**Problem details**
Repeat the entries below in full, with every character unchanged.

——————————

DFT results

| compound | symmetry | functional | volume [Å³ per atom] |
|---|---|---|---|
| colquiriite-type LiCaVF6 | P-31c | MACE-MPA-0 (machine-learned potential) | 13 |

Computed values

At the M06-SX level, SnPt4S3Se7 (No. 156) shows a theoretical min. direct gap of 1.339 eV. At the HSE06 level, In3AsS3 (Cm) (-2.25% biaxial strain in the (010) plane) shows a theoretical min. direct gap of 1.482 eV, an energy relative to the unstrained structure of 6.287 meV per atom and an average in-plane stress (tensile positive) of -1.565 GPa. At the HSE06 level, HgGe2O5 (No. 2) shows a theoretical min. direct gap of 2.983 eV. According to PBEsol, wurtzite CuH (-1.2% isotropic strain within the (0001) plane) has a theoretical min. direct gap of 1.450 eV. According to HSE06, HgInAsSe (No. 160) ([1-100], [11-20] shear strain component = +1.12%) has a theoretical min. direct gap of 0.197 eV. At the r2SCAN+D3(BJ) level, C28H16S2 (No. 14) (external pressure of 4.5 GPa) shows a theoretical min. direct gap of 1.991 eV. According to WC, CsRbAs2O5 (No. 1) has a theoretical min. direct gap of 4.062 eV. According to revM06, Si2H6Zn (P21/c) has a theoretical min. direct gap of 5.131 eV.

——————————

**Solved exercise**
DFT results

| compound | symmetry | functional | volume [Å³ per atom] |
|---|---|---|---|
| colquiriite-type LiCaVF6 | P-31c | MACE-MPA-0 (machine-learned potential) | 13 |

Computed values

At the M06-SX level, SnPt4S3Se7 (No. 156) shows a theoretical min. direct gap of 1.339 eV. At the HSE06 level, In3AsS3 (Cm) (-2.25% biaxial strain in the (010) plane) shows a theoretical min. direct gap of 1.482 eV, an energy relative to the unstrained structure of 6.287 meV per atom and an average in-plane stress (tensile positive) of -1.565 GPa. At the HSE06 level, HgGe2O5 (No. 2) shows a theoretical min. direct gap of 2.983 eV. According to PBEsol, wurtzite CuH (-1.2% isotropic strain within the (0001) plane) has a theoretical min. direct gap of 1.450 eV. According to HSE06, HgInAsSe (No. 160) ([1-100], [11-20] shear strain component = +1.12%) has a theoretical min. direct gap of 0.197 eV. At the r2SCAN+D3(BJ) level, C28H16S2 (No. 14) (external pressure of 4.5 GPa) shows a theoretical min. direct gap of 1.991 eV. According to WC, CsRbAs2O5 (No. 1) has a theoretical min. direct gap of 4.062 eV. According to revM06, Si2H6Zn (P21/c) has a theoretical min. direct gap of 5.131 eV.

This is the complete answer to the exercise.